PROBLEM TO WORK ON:
When a line in the listing contains the string "potential", pick it out and copy it.
BEGIN TASK DATA
Calculations on Y3CuSe6 (yttrium copper selenide) [No. 2] (ε_[001] = +1%, uniaxial) with HISS yield an atomic volume of 25.3 Å³/atom.

Calculations on Mo3Se4 (molybdenum selenide) [No. 166] with PBEsol+SOC (remark: not the ground state; doubtful: a missing or small moment may come from starting with too little spin, or none) yield a D(E) averaged from about 0.2 eV below to about 0.2 eV above EF of 1.415 states/eV per atom, a maximum site-projected spin moment of 0.768 μ_B and a magnitude of the largest atomic orbital magnetic moment of 0.058 μ_B.

Calculations on the Mo-Co-Pt compound Mo3Co3Pt2 [No. 25] with PBEsol (remark: without LO-TO splitting) yield a highest Γ-point phonon frequency of 277 1/cm.

Calculations on KVF2Cl2 [No. 123] with MACE-MPA-0 (machine-learned potential) yield an incompressibility of 46 GPa.

Calculations on α-TeO2 [No. 92] (ε_[001] = -2%, uniaxial) with HSE06 yield a lattice constant a of 4.880 Å, a unit-cell edge length c of 7.532 Å, a theoretical density of 5.910 g cm⁻³ and a maximum distance from O to its first-shell neighbors of 2.117 Å. In the lab, unstrained TeO2 (paratellurite, P41212) shows a density of 6 g/cm³ (293 K). In the lab, unstrained TeO2 (paratellurite, tetragonal, P41212) shows a = 4.81, c = 7.613 Å.

Calculations on CO2 [No. 136] (at 0.5 GPa) with LDA yield a theoretical smallest valence-to-conduction band gap at the same k-point of 7.121 eV.

Calculations on FrKAlAgCl6 [No. 216] with WC yield a theoretical smallest valence-to-conduction band gap at the same k-point of 2.170 eV.

With PET-OMAD-S (machine-learned potential), we obtain for the Y-Zn-In compound YZnIn2 [No. 129] a C44 of 17.84 GPa, a Voigt-Reuss-Hill Poisson ratio ν_VRH of 0.303, a longitudinal sound speed in the polycrystalline material of 3.628 km/s, a polycrystalline transverse sound velocity of 1.929 km/s and a θD from the mean sound velocity of 227.7 K.

With LDA+SOC, we obtain for Ge8SiC7 [No. 156] a D(E) averaged from about 0.4 eV below to about 0.4 eV above EF of 0.244 states/eV per atom.

Calculations on the Sn-Pb compound Sn4Pb [No. 164] (constrained to the In4Pb lattice) with MACE-MPA-0 (machine-learned potential) yield a C44 of 4.72 GPa, a Voigt-Reuss-Hill Poisson ratio ν_VRH of 0.430, a longitudinal sound speed in the polycrystalline material of 2.534 km/s, a polycrystalline transverse sound velocity of 0.887 km/s and a θD from the mean sound velocity of 98.32 K.

With PBEsol, we obtain for the Co-Pd-Cu-Zn compound CoPdCu4Zn6 [No. 139] a lowest zone-centre optic mode frequency (negative when imaginary) of 72.92 1/cm.

With vdW-DF2, we obtain for Ni2NbGe2 (nickel niobium germanide) [No. 139] a D(E) averaged from about 0.2 eV below to about 0.2 eV above EF of 0.690 states/eV per atom.

With PBEsol, we obtain for K2TcF6 [P-3m1] (remark: doubtful: the average over energy may be far from the value at the Fermi level itself, and can even change the other way) a D(E) averaged from about 0.2 eV below to about 0.2 eV above EF of 1.725 states/eV per atom.

Calculations on Ca2RuZnO6 [I4/m] with SevenNet-0 (machine-learned potential) yield a lowest zone-centre optic mode frequency (negative when imaginary) of -124.6 1/cm.

With PBEsol, we obtain for the Fe-Ga-Al compound FeGaAl [No. 131] (remark: not the ground state) a polycrystalline transverse sound velocity of 3.456 km/s and a θD from the mean sound velocity of 464.3 K.

With TM, we obtain for the Pt-Ni compound Pt4Ni3 [No. 146] (spins antiparallel between neighbouring (0001) planes) (remark: doubtful: it includes the strain energy of another functional's geometry) an E − E(FM start) of 54.27 meV per Ni atom.

With PBEsol, we obtain for Al4NPAs2 [No. 156] an atomic volume of 18.9 Å³/atom.

Calculations on Sn3Pb3C4Ge2 [Pmm2] (-2% uniaxial strain along [100]) with r2SCAN yield an atomic volume of 21.0 Å³/atom.

With RPA@r2SCAN, we obtain for BrI [Cmcm] (started as Cmc21) (remark: doubtful: it includes the strain energy of another functional's geometry) a ΔEf of -0.18 eV per atom. Measurements on BrI (Cmc21) find a formation enthalpy of -10.5 kJ/mol (298 K).

Calculations on the V-Cr compound V4Cr [No. 166] (ε_[0001] = -2%, uniaxial) with PBEsol yield a D(E) averaged from about 0.2 eV below to about 0.2 eV above EF of 1.445 states/eV per atom, an E(ε) − E(0) of 2.111 meV/atom and a longitudinal stress in uniaxial tension (+) or compression (−) of -2.215 GPa.

With r2SCAN, we obtain for the Nb-Ir compound Nb5Ir7 [No. 25] (at 8 GPa) an atomic volume of 15.2 Å³/atom.

With SevenNet-l3i5+D3(BJ) (machine-learned potential), we obtain for KAlTe2 (potassium aluminum telluride) [No. 71] an atomic volume of 35.9 Å³/atom.

Calculations on Ni5Cu4Sn2Sb (nickel copper tin antimonide) [No. 156] with vdW-DF (remark: doubtful: it includes the strain energy of another functional's geometry) yield a ΔEf of 0.19 eV per atom.

Calculations on Ta2SnS6 (tantalum tin sulfide) [No. 1] (ordered, space group Cm) with rVV10 yield a relative energy E_rel (reference: C2/m ordering) of -2.146 meV/atom.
END TASK DATA
SOLUTION:
Calculations on KVF2Cl2 [No. 123] with MACE-MPA-0 (machine-learned potential) yield an incompressibility of 46 GPa.
With PET-OMAD-S (machine-learned potential), we obtain for the Y-Zn-In compound YZnIn2 [No. 129] a C44 of 17.84 GPa, a Voigt-Reuss-Hill Poisson ratio ν_VRH of 0.303, a longitudinal sound speed in the polycrystalline material of 3.628 km/s, a polycrystalline transverse sound velocity of 1.929 km/s and a θD from the mean sound velocity of 227.7 K.
Calculations on the Sn-Pb compound Sn4Pb [No. 164] (constrained to the In4Pb lattice) with MACE-MPA-0 (machine-learned potential) yield a C44 of 4.72 GPa, a Voigt-Reuss-Hill Poisson ratio ν_VRH of 0.430, a longitudinal sound speed in the polycrystalline material of 2.534 km/s, a polycrystalline transverse sound velocity of 0.887 km/s and a θD from the mean sound velocity of 98.32 K.
Calculations on Ca2RuZnO6 [I4/m] with SevenNet-0 (machine-learned potential) yield a lowest zone-centre optic mode frequency (negative when imaginary) of -124.6 1/cm.
With SevenNet-l3i5+D3(BJ) (machine-learned potential), we obtain for KAlTe2 (potassium aluminum telluride) [No. 71] an atomic volume of 35.9 Å³/atom.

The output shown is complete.